→ What to work on: Within the records below, filter for lines carrying the word "functional" and copy them.

→ Dataset content:
***
| compound | space group | system | functional | remark | result |
|---|---|---|---|---|---|
| the reaction CHCHCHCHCHO* + O* → CHCHCHCHCO* + OH* on Co(0001) | - | - | optB88-vdW//rev-vdW-DF2 | the same calculation in rev-vdW-DF2 missed its lab check | activation barrier from the separately adsorbed reactants 1.17 eV |
| N on O's site in amorphous In2O3 | - | at an O site originally bonded to In at 2.04 Å, In at 2.05 Å, In at 2.10 Å | HSE06 (relaxed in HSE06) | a learned potential made the glass; not checked against measurements, and a related check on crystals missed; one site in one model; may include the glass's own relaxation | effective correlation energy U -0.58 eV |
| aluminum- and phosphorus-doped TiO2 anatase (1 Al and 1 P in place of titanium in 16 formula units) | - | lowest-energy configuration found, zero stress, space group P1, axes of the ideal anatase cell with a ≤ b | r2SCAN+rVV10 | not checked against measurements; includes local shifts around the defects | mean polar displacement of Ti along a 0.007 Å; mean polar displacement of Ti along b 0.006 Å; mean polar displacement of Ti along c 0.006 Å |
| bare W(110) surface | - | C atom (in CO; bonded to O, and to 3 W of the surface) of the adsorbed product of the step Ru(dmbd)(CO)3 → Ru(dmbd)(CO)2* + CO* (dmbd = 2,3-dimethylbutadiene), areal coverage of 0.88 per square nanometer | r2SCAN ΔSCF on r2SCAN+rVV10 geometries | its lab check passed, but had no case like this; the product may have lower forms | core-level C 1s binding energy (from the Fermi level, calibrated to one measured line) 284.75 eV |
| gaseous GeCl2(OH2) | - | - | PBE0-D3(BJ) | - | dipole moment 2.61 D; HOMO energy -7.75 eV; calculated HOMO-LUMO gap 6.20 eV; zero-point energy 71.8 kJ/mol; standard entropy at 298 K 353 J/(mol K); harmonic wavenumber of the strongest infrared band 607 cm-1 |
| Rh8Zn5B4 | Cmmm, orthorhombic | r2SCAN-relaxed structure, c < a < b | PBEsol + Boltzmann transport with a constant relaxation time | the same calculation in r2SCAN missed its lab check on Hall coefficients for a constant mean free path; so anisotropic that a polycrystal's value can lie far from the mean | ordinary weak-field Hall coefficient at 295 K (negative if electron-like) (field along a) 3.88 ×10⁻¹⁰ m³/C; ordinary weak-field Hall coefficient at 295 K (negative if electron-like) (field along b) 0.821 ×10⁻¹⁰ m³/C; ordinary weak-field Hall coefficient at 295 K (negative if electron-like) (field along c) 0.307 ×10⁻¹⁰ m³/C; ordinary weak-field Hall coefficient at 295 K (negative if electron-like) (averaged over directions) 1.67 ×10⁻¹⁰ m³/C |
| reaction CuO(dmap)* → CuO* + dmap* on Cu(111) | - | dmap: 1-dimethylamino-2-propoxide | harmonic transition-state theory on optB88-vdW//rev-vdW-DF2 | the same calculation in rev-vdW-DF2 missed its lab check on barriers | log10 of the forward rate constant in s⁻¹ (200 °C) 4.1; log10 of the forward rate constant in s⁻¹ (300 °C) 5.7; log10 of the forward rate constant in s⁻¹ (400 °C) 6.8; log10 of the backward rate constant in s⁻¹ (300 °C, per site at unit coverages) 10.6 |
| gaseous ReH3 | - | name: rhenium trihydride | ωB97X-D3(BJ) | a ground state's spin is unsure | Hirshfeld charge on the Re atom 0.36 e; least positive Hirshfeld charge on one H atom -0.17 e; most positive Hirshfeld charge on one H atom -0.09 e; Hirshfeld spin population on the Re atom 3.85; lowest Hirshfeld spin population on one H atom 0.04; highest Hirshfeld spin population on one H atom 0.07 |
| reaction AlCpCl* → Al(Cp)* + Cl* on Al/Co-terminated CoAl(110) | - | - | optB88-vdW//rev-vdW-DF2 | this method puts whole depositions too far uphill | reaction energy (each species adsorbed separately) 0.22 eV |
| La,Si-codoped polar orthorhombic (Pca2_1) HfO2 with La on 6.25% and Si on 3.12% of the cation sites and compensating vacancies on 1.56% of the O sites | - | 0 GPa, Hf29La2SiO63 quasirandom supercell, single configuration, single domain, 1-axis on the long axis, 3-axis on the polarization vector as defined from cubic fluorite | GGA-PBEsol | not checked against measurements; a more distorted form of the stress-free polar phase is lower | piezoelectric constant e33 -1.15 C/m²; piezoelectric constant e31 -1.21 C/m²; piezoelectric constant e32 -1.14 C/m²; piezoelectric constant e15 -0.09 C/m²; piezoelectric constant e24 0.73 C/m² |
| EtI adsorbed on Ru(0001), with a quarter layer of O in hcp hollows (2×2) | - | coverage 0.99 per nm², intact | r2SCAN+rVV10 | - | shortest bond from adsorbate I to surface Ru 2.71 Å; largest change in I-C bond length on adsorption 0.032 Å; largest change in C-C bond length on adsorption -0.005 Å; largest change in C-H bond length on adsorption 0.003 Å |
| rutile TiO2 | P42/mnm | Cu on Ti's site, with the pure elements as reservoirs | HSE06 | a hybrid suits this metal reservoir poorly; not checked against measurements | formation energy with Fermi level in mid gap 8.38 eV; most stable charge with Fermi level in mid gap -2 e; formation energy with Fermi level at valence band top (charge -1) 10.84 eV; formation energy with Fermi level at valence band top (charge -2) 11.78 eV; formation energy with Fermi level at valence band top (charge -3) 14.71 eV |
| zircon-type HfSiO4 | - | interstitial H atom, M_tot = 1 μ_B at q = 0, M_tot = 0 μ_B at q = -1 | HISS | one charge is never the lowest (negative U); this method missed its lab check | transition level above valence band (0/-1) 4.11 eV; transition level below conduction band (0/-1) 4.10 eV |
| pristine Ir(111) surface | - | reaction HfCl4 → HfCl3* + Cl* (dissociative adsorption), lateral cell area of 1.02 nm² | rev-vdW-DF2//r2SCAN+rVV10 | r2SCAN+rVV10 missed its lab check on barriers; the saddle may be that of another motion | activation barrier (from the adsorbed state) 0.46 eV; transition-state energy (relative to the separated reactants) -1.28 eV; reverse barrier 0.18 eV; overall barrier (largest rise from any state to a later one) 0.46 eV |
| 4H-SiC | - | complex of a F-on-C substitution and an interstitial O atom, polytype: 4H, site: C (k), charge: 0, electron spin: 1/2, symmetry: ~Cs | PBEsol on HSE06 geometries | probably depends on the cell's size | net spin on all the C atoms 0.24 electrons; net spin on all the F atoms 0.02 electrons; net spin on all the O atoms 0.02 electrons; net spin on all the Si atoms 0.72 electrons |
| gas-phase dissociative ionization e⁻ + VCp2 → VCp⁺ + Cp + 2 e⁻ | - | - | B2GP-PLYP-D3(BJ)//ωB97X-D3(BJ) | not checked against measurements | thermochemical threshold energy at 0 K 10.76 eV |
| low-density non-crystalline InGaZnO4 (mass density 5.53 g/cm³) | - | O atom (bonded to 2 Ga and 1 Zn; 3.30 Å from the defect) at interstitial H (charge -1; as a hydroxyl; nearest metals Ga at 2.6 Å, Ga at 2.7 Å, Zn at 2.8 Å, In at 2.9 Å and In at 3.0 Å) | LAK on r2SCAN geometries | such values missed their lab check; a learned potential made the glass; metals trap two of the electrons, and in HSE06 such forms are almost never as stable as charge +1; includes a lasting rearrangement of the glass | quadrupole coupling C_Q of ¹⁷O 4.92 MHz |
| AuCd-type MoPt | - | relaxed using the r2SCAN functional, b the shortest axis and c the longest | LAK | - | ballistic conductance per area (across the (111) plane) 0.797 ×10¹⁵ S/m² |
| F on O's site in amorphous In-Zn oxide (In:Zn = 5:1) | - | at an O site originally bonded to Zn at 2.07 Å, In at 2.16 Å, In at 2.19 Å, In at 2.33 Å, Fermi level at the conduction band minimum, against ½F2 and ½O2 | HISS | a learned potential made the glass; not checked against measurements; one site in one model; includes a lasting rearrangement of the glass | formation energy (charge -1) 0.86 eV |
| amorphous indium gallium zinc oxide with an atomic ratio of In:Ga:Zn = 3:1:1 | - | O atom (neighbours Zn at 1.91 Å (which has 4 O), In at 2.02 Å (6 O), In at 2.03 Å (6 O)), defect-free, melt-quenched sample 1, broadened by 1 eV, energy scale aligned to the experimental peak of ZnO | r2SCAN with a full core hole | not checked against measurements; a learned potential made the glass | peak cross-section of the O K-edge absorption (1st of 4 peaks) 0.89 Mb; peak cross-section of the O K-edge absorption (2nd of 4 peaks) 0.70 Mb; peak cross-section of the O K-edge absorption (3rd of 4 peaks) 0.59 Mb; peak cross-section of the O K-edge absorption (4th of 4 peaks) 0.46 Mb |
| Ti2InC MAX phase | - | - | r2SCAN + Boltzmann transport | this method missed its lab check | electron mean free path at 295 K, as ρλ over the phonon-limited resistivity (along a) 16.9 nm; electron mean free path at 295 K, as ρλ over the phonon-limited resistivity (along c) 18.4 nm; current-weighted electron mean free path at 295 K (along a) 18.6 nm; current-weighted electron mean free path at 295 K (along c) 18.5 nm |
| hafnium atom replacing tungsten next to a missing sulfur atom in a free-standing 2H-WS2 monolayer | - | - | dielectric-dependent range-separated hybrid r2SCAN | - | most stable charge with Fermi level in mid gap -1 e; highest stable charge 1 e; lowest stable charge -2 e |
| reaction AlH* → Al* + H* on the Al/Ir-terminated IrAl(110) surface | - | - | RPBE//rev-vdW-DF2 | this method puts whole depositions too far uphill | reaction energy (each species adsorbed separately) 0.02 eV |
| c-Ge (Fd-3m) at a substitutional Ga doping level of 3.4×10²⁰ cm⁻³ (atomic fraction 0.781%) | - | neutral dopants in a periodic supercell, undoped r2SCAN lattice parameters, without SOC, CBM taken at L | TASK on r2SCAN geometries | the same calculation in HSE06 missed its lab check; the band edge that is followed isn't the host's outermost in this method | calculated change in the band gap on doping (between the host-like band edges) -0.025 eV |
| ZrN | Fm-3m, cubic | Cu diffusion via vacancies, substitutional on the Zr site, paired with a Zr vacancy, chemical potentials limited by the elemental phases or spontaneous vacancy formation, competing compounds neglected | optB86b-vdW on r2SCAN geometries | the same calculation in r2SCAN missed its lab check; diffusion in real samples may be far faster | activation energy of diffusion with equilibrium vacancies (Zr-rich) 5.71 eV; activation energy of diffusion with equilibrium vacancies (N-rich) 2.89 eV |
| loss of one H atom from adsorbed Si3H8 to the Co/Si-terminated CoSi(100) surface, leaving SiH3SiHSiH3* and H* | - | - | r2SCAN+rVV10//rev-vdW-DF2 | not checked against measurements; an adsorbate has partly split; the slab's lower magnetic state isn't used | reaction energy (each species adsorbed separately) -0.42 eV |
| gas-phase reaction LaMe3 + H2O → LaMe2(OH) + CH4 | - | - | CCSD(T)//PBE0-D3(BJ) | not checked against measurements; the reactants first form a complex; the barrier from the reactants' complex may be much higher | activation enthalpy at 298 K (one step, from separated reactants) -74.6 kJ/mol |
| amorphous Ga-Zn oxide (Ga:Zn = 5:1) | - | O atom (bonded to 3 Ga; 3.15 Å from the defect) at an O vacancy holding two H (charge +2; as one H on metal and a hydroxyl; the missing O was bonded to 3 Ga; nearest metals Ga at 1.8 Å, Ga at 1.9 Å, Ga at 2.2 Å, Ga at 3.4 Å and Ga at 3.7 Å) | r²SCAN | such values missed their lab check; a learned potential made the glass | quadrupole coupling C_Q of ¹⁷O 5.80 MHz; field-gradient asymmetry η 0.67 |
| InAl7N8 | Cm, monoclinic | Ga-on-Al substitution, ordered alloy, substitution at a 2a site surrounded by 4 nitrogen atoms on average 1.91 Å away, with gallium and aluminum chemical potentials of -1.1 and -3.06 eV referenced to the pure elements | r2SCAN with HSE06 band edges | not checked against measurements | formation energy with Fermi level at valence band top (charge 0) -0.05 eV; formation energy with Fermi level in mid gap -0.05 eV |
| reaction MoOCl4(g) + 5/2 Si2H6(g) → MoSi2(s) + 2 SiCl2(g) + SiO(g) + 15/2 H2(g) | - | - | RPBE//rev-vdW-DF2 | this method missed its lab check, putting depositions too far uphill | electronic reaction energy 0.18 eV; reaction free energy with each gas at 1 bar (200 °C) -4.11 eV; reaction free energy with each gas at 1 bar (300 °C) -4.92 eV; reaction free energy with each gas at 1 bar (400 °C) -5.73 eV |
| gaseous MoI3 | - | - | ωB97M-V//PBE0-D3(BJ) | - | energy of the broken-symmetry doublet relative to the quartet 65.9 kJ/mol |
| α-cristobalite SiO2(101) with 4.9 single silanols per nm² | - | surface O atom (bonded to H and Si, and to Ta of the adsorbate; level with the adsorbate-free surface's top heavy atom) beside the adsorbed product of the step O-TaCl4* + BEt3 → O-TaEtCl3* + BEt2Cl (earlier: TaCl5 binds at O-H and loses Cl as HCl), coverage 0.61 per nm² | r2SCAN on r2SCAN+rVV10 geometries | the product may have lower forms | Bader charge of O (ground state) -1.49 e; Bader charge of O (with the core hole, counting its charge) -0.89 e |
***
→ Written solution:
| compound | space group | system | functional | remark | result |
| AuCd-type MoPt | - | relaxed using the r2SCAN functional, b the shortest axis and c the longest | LAK | - | ballistic conductance per area (across the (111) plane) 0.797 ×10¹⁵ S/m² |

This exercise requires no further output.